## What is expected
Nothing should differ between your answer and the records.

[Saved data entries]
First-principles data

Crystal	Space group	Case	Functional	Remark	Result
amorphous In-Ga-Zn-O (In:Ga:Zn = 1:3:2)	-	O atom (bonded to 2 Ga and 1 Zn; 2.80 Å from the defect) at an O vacancy holding one H (charge -1; as H on metal; the missing O was bonded to 1 In and 2 Ga; nearest metals Ga at 1.8 Å, Ga at 2.0 Å, Ga at 2.8 Å, In at 3.0 Å and Zn at 3.3 Å)	HSE06 on r2SCAN geometries	such values missed their lab check; a learned potential made the glass; metals trap two of the electrons, and in HSE06 such forms are almost never as stable as charge +1; includes a lasting rearrangement of the glass	NQCC C_Q for ¹⁷O 4.08 MHz
an O vacancy in amorphous In-Ga-Zn oxide (In:Ga:Zn = 3:1:1)	-	mean over 3 sites with 2 In + 1 Ga + 1 Zn around the O site	DFT-HSE06	a learned potential made the glass; probably too shallow; leaves out levels buried in the valence band; some of its traps are shallow in r2SCAN, and may ionise in a larger cell	occupied defect-state KS energy minus CBM energy, charge 0 -0.69 eV
SiF4 adsorbate on a clean NiAl(110) substrate	-	molecularly adsorbed at 1.08 per nm²	r2SCAN+rVV10	partly dissociated, with a bond stretched by over 18%	q_ads (Bader, net) -1.04 e; Δφ upon adsorption 0.72 eV
F in place of one Pd atom in the top plane of the Pd(111) surface	-	F relaxes off the site	rev-vdW-DF2	this method missed its lab check on pure metals	energy to replace one palladium atom with fluorine, referred to gaseous HF less half a molecule of H2 and to solid palladium 1.20 eV; seg. energy (ref. like site at depth 4.5 Å, negative favors this site) -1.51 eV
atomic F adsorbed on clean Mo(110)	-	coverage of 0.89 nm⁻²	r2SCAN+rVV10	-	minimum F-Mo distance between adsorbate F and surface Mo 2.13 Å
loss of chlorine from Al(CH3CH(CH2)CH3)3Cl* to form Al(CH3CH(CH2)CH3)3* and Cl* on aluminum-terminated RuAl(100)	-	-	r2SCAN+rVV10//rev-vdW-DF2	the same calculation in rev-vdW-DF2 missed its lab check	ETS − EIS, with the adsorbed reactant as initial state 0.96 eV
D019 Rh3Mo	-	crystal structure from r2SCAN	DFT-HSE06	-	average carrier speed at the Fermi level 5.06 ×10⁵ m/s
amorphous HfO2 with 6.7 OH groups per square nanometer	-	reaction O-H* + MoO2Cl2 → O-MoO2Cl* + HCl (first ligand exchange), 1.19 nm² surface cell	r2SCAN+rVV10	not checked against measurements; one patch of a glass that a learned potential made; other bonds change too	E(separated products) − E(separated reactants) -0.52 eV; ΔE_rxn from the separated reactants to the adsorbed products, prior to desorption -1.11 eV; desorption energy of the gaseous product 0.59 eV
clean W(110)	-	HfCl4 adsorbed on a full inhibitor layer of butanoic acid (bound by nPrCOOH → C4H7O* + O* + ½ H2; 4.0 per nm²), less one molecule per cell,, at a gas pressure of 10 Pa, in a 1.48 nm² simulation cell	transition-state theory on rev-vdW-DF2//r2SCAN+rVV10	not checked against measurements; with estimated vibrations	common logarithm of the fraction of sites occupied by the intact molecule at equilibrium at 250 °C, disregarding reactions 0.0
gas-phase dissociative ionization e⁻ + AsH(tBu) → AsH⁺ + tBu + 2 e⁻	-	-	r2SCAN-D4//ωB97X-D3(BJ)	not checked against measurements	Eth (thermochemical, 0 K) 11.82 eV
breaking of the germanium–silicon bond of Ge(OSiH3)2(SiH3)-SiH3, a cluster mimicking SiGe covered by its native oxide, by the HF2⁻ ion in water	-	explicit solvation by 3 further H2O, 1 mol dm⁻³ etchant, by an associative mechanism	ωB97M-V/SMD//B3LYP-D4	this method missed its lab check	G_rel of the reactant complex (RC) at 25 °C, with the infinitely separated reactants set to zero 23.9 kJ mol⁻¹; Gibbs free energy of the first intermediate (adduct) relative to the separated reactants at 25 °C 28.9 kJ mol⁻¹; G(INT2) − G(separated reactants) at 25 °C (bond broken, new group on the center) 130.4 kJ mol⁻¹; ΔG of the product complex vs. separated reactants (25 °C) -35.6 kJ mol⁻¹
Al3Os2	I4/mmm	aluminum vacancy, crystallographic Al site with multiplicity 4 and Wyckoff letter e	PBEsol + dilute-defect thermodynamics	not checked against measurements	effective defect formation energy in the stoichiometric compound at low temperature 2.37 eV
the gas-phase dissociative ionization e⁻ + Ru(allyl)(CO)2 → Ru(allyl)(CO)⁺ + CO + 2 e⁻	-	-	ωB97M-V//ωB97X-D3(BJ)	not checked against measurements	Eth (thermochemical, 0 K) 8.87 eV
gas-phase dissociative electron attachment e⁻ + Ni(CO)(CNMe) → Ni(CNMe)⁻ + CO	-	CNMe: methyl isocyanide	B2GP-PLYP-D3(BJ)//ωB97X-D3(BJ)	not checked against measurements; the double hybrid and the other functionals disagree	Eth (thermochemical, 0 K) 3.76 eV
Sn-substituted rutile TiO2 (1 Sn_Ti per 8-f.u. cell)	-	coherent (101) epitaxy on MoO2, film symmetry P1, in the basis of the undistorted rutile cell	DFT-PBEsol	the same calculation in r2SCAN+rVV10 missed its lab check; for one orientation of the dopants; the cell is polar, so this may be a frozen ferroelectric's response; r2SCAN+rVV10 missed a lab check of how strain shifts anatase's soft mode; undoped rutile TiO2 comes out much too soft	a-axis soft-mode frequency 72 cm-1; soft-mode frequency (E ∥ b) 72 cm-1; soft-mode frequency along the c axis 99 cm-1; soft-mode fraction of the ionic dielectric constant along a 0.28; soft-mode fraction of the ionic dielectric tensor component ε_ion,bb 0.12; c-axis soft-mode contribution normalized to the c-axis ionic dielectric constant 0.50
Si(100)-(2×1) with H-Si-Si-H surface dimers	-	reaction Si-H* + MoCl5 → Si-Cl* + MoHCl4 (ligand's swap with surface hydrogen), 1.18 nm² surface cell	transition-state theory on HSE06-D3(BJ)//r2SCAN+rVV10 with a CCSD(T) cluster correction	not checked against measurements	log10 of the reaction rate per free site in s⁻¹ from the gas at 1 Torr and 100 °C 1.6; log10 of the reaction rate per free site in s⁻¹ from the gas at 1 Torr and 200 °C 1.2; log10 of the reaction rate per free site in s⁻¹ from the gas at 1 Torr and 300 °C 1.0; log10 of the reaction rate per free site in s⁻¹ from the gas at 1 Torr and 400 °C 0.9; log10 of the surface reaction rate constant in s⁻¹, starting from the adsorbed state, at 100 °C 1.6; log10 of the surface reaction rate constant in s⁻¹, starting from the adsorbed state, at 200 °C 3.8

## Solution
First-principles data

Crystal	Space group	Case	Functional	Remark	Result
amorphous In-Ga-Zn-O (In:Ga:Zn = 1:3:2)	-	O atom (bonded to 2 Ga and 1 Zn; 2.80 Å from the defect) at an O vacancy holding one H (charge -1; as H on metal; the missing O was bonded to 1 In and 2 Ga; nearest metals Ga at 1.8 Å, Ga at 2.0 Å, Ga at 2.8 Å, In at 3.0 Å and Zn at 3.3 Å)	HSE06 on r2SCAN geometries	such values missed their lab check; a learned potential made the glass; metals trap two of the electrons, and in HSE06 such forms are almost never as stable as charge +1; includes a lasting rearrangement of the glass	NQCC C_Q for ¹⁷O 4.08 MHz
an O vacancy in amorphous In-Ga-Zn oxide (In:Ga:Zn = 3:1:1)	-	mean over 3 sites with 2 In + 1 Ga + 1 Zn around the O site	DFT-HSE06	a learned potential made the glass; probably too shallow; leaves out levels buried in the valence band; some of its traps are shallow in r2SCAN, and may ionise in a larger cell	occupied defect-state KS energy minus CBM energy, charge 0 -0.69 eV
SiF4 adsorbate on a clean NiAl(110) substrate	-	molecularly adsorbed at 1.08 per nm²	r2SCAN+rVV10	partly dissociated, with a bond stretched by over 18%	q_ads (Bader, net) -1.04 e; Δφ upon adsorption 0.72 eV
F in place of one Pd atom in the top plane of the Pd(111) surface	-	F relaxes off the site	rev-vdW-DF2	this method missed its lab check on pure metals	energy to replace one palladium atom with fluorine, referred to gaseous HF less half a molecule of H2 and to solid palladium 1.20 eV; seg. energy (ref. like site at depth 4.5 Å, negative favors this site) -1.51 eV
atomic F adsorbed on clean Mo(110)	-	coverage of 0.89 nm⁻²	r2SCAN+rVV10	-	minimum F-Mo distance between adsorbate F and surface Mo 2.13 Å
loss of chlorine from Al(CH3CH(CH2)CH3)3Cl* to form Al(CH3CH(CH2)CH3)3* and Cl* on aluminum-terminated RuAl(100)	-	-	r2SCAN+rVV10//rev-vdW-DF2	the same calculation in rev-vdW-DF2 missed its lab check	ETS − EIS, with the adsorbed reactant as initial state 0.96 eV
D019 Rh3Mo	-	crystal structure from r2SCAN	DFT-HSE06	-	average carrier speed at the Fermi level 5.06 ×10⁵ m/s
amorphous HfO2 with 6.7 OH groups per square nanometer	-	reaction O-H* + MoO2Cl2 → O-MoO2Cl* + HCl (first ligand exchange), 1.19 nm² surface cell	r2SCAN+rVV10	not checked against measurements; one patch of a glass that a learned potential made; other bonds change too	E(separated products) − E(separated reactants) -0.52 eV; ΔE_rxn from the separated reactants to the adsorbed products, prior to desorption -1.11 eV; desorption energy of the gaseous product 0.59 eV
clean W(110)	-	HfCl4 adsorbed on a full inhibitor layer of butanoic acid (bound by nPrCOOH → C4H7O* + O* + ½ H2; 4.0 per nm²), less one molecule per cell,, at a gas pressure of 10 Pa, in a 1.48 nm² simulation cell	transition-state theory on rev-vdW-DF2//r2SCAN+rVV10	not checked against measurements; with estimated vibrations	common logarithm of the fraction of sites occupied by the intact molecule at equilibrium at 250 °C, disregarding reactions 0.0
gas-phase dissociative ionization e⁻ + AsH(tBu) → AsH⁺ + tBu + 2 e⁻	-	-	r2SCAN-D4//ωB97X-D3(BJ)	not checked against measurements	Eth (thermochemical, 0 K) 11.82 eV
breaking of the germanium–silicon bond of Ge(OSiH3)2(SiH3)-SiH3, a cluster mimicking SiGe covered by its native oxide, by the HF2⁻ ion in water	-	explicit solvation by 3 further H2O, 1 mol dm⁻³ etchant, by an associative mechanism	ωB97M-V/SMD//B3LYP-D4	this method missed its lab check	G_rel of the reactant complex (RC) at 25 °C, with the infinitely separated reactants set to zero 23.9 kJ mol⁻¹; Gibbs free energy of the first intermediate (adduct) relative to the separated reactants at 25 °C 28.9 kJ mol⁻¹; G(INT2) − G(separated reactants) at 25 °C (bond broken, new group on the center) 130.4 kJ mol⁻¹; ΔG of the product complex vs. separated reactants (25 °C) -35.6 kJ mol⁻¹
Al3Os2	I4/mmm	aluminum vacancy, crystallographic Al site with multiplicity 4 and Wyckoff letter e	PBEsol + dilute-defect thermodynamics	not checked against measurements	effective defect formation energy in the stoichiometric compound at low temperature 2.37 eV
the gas-phase dissociative ionization e⁻ + Ru(allyl)(CO)2 → Ru(allyl)(CO)⁺ + CO + 2 e⁻	-	-	ωB97M-V//ωB97X-D3(BJ)	not checked against measurements	Eth (thermochemical, 0 K) 8.87 eV
gas-phase dissociative electron attachment e⁻ + Ni(CO)(CNMe) → Ni(CNMe)⁻ + CO	-	CNMe: methyl isocyanide	B2GP-PLYP-D3(BJ)//ωB97X-D3(BJ)	not checked against measurements; the double hybrid and the other functionals disagree	Eth (thermochemical, 0 K) 3.76 eV
Sn-substituted rutile TiO2 (1 Sn_Ti per 8-f.u. cell)	-	coherent (101) epitaxy on MoO2, film symmetry P1, in the basis of the undistorted rutile cell	DFT-PBEsol	the same calculation in r2SCAN+rVV10 missed its lab check; for one orientation of the dopants; the cell is polar, so this may be a frozen ferroelectric's response; r2SCAN+rVV10 missed a lab check of how strain shifts anatase's soft mode; undoped rutile TiO2 comes out much too soft	a-axis soft-mode frequency 72 cm-1; soft-mode frequency (E ∥ b) 72 cm-1; soft-mode frequency along the c axis 99 cm-1; soft-mode fraction of the ionic dielectric constant along a 0.28; soft-mode fraction of the ionic dielectric tensor component ε_ion,bb 0.12; c-axis soft-mode contribution normalized to the c-axis ionic dielectric constant 0.50
Si(100)-(2×1) with H-Si-Si-H surface dimers	-	reaction Si-H* + MoCl5 → Si-Cl* + MoHCl4 (ligand's swap with surface hydrogen), 1.18 nm² surface cell	transition-state theory on HSE06-D3(BJ)//r2SCAN+rVV10 with a CCSD(T) cluster correction	not checked against measurements	log10 of the reaction rate per free site in s⁻¹ from the gas at 1 Torr and 100 °C 1.6; log10 of the reaction rate per free site in s⁻¹ from the gas at 1 Torr and 200 °C 1.2; log10 of the reaction rate per free site in s⁻¹ from the gas at 1 Torr and 300 °C 1.0; log10 of the reaction rate per free site in s⁻¹ from the gas at 1 Torr and 400 °C 0.9; log10 of the surface reaction rate constant in s⁻¹, starting from the adsorbed state, at 100 °C 1.6; log10 of the surface reaction rate constant in s⁻¹, starting from the adsorbed state, at 200 °C 3.8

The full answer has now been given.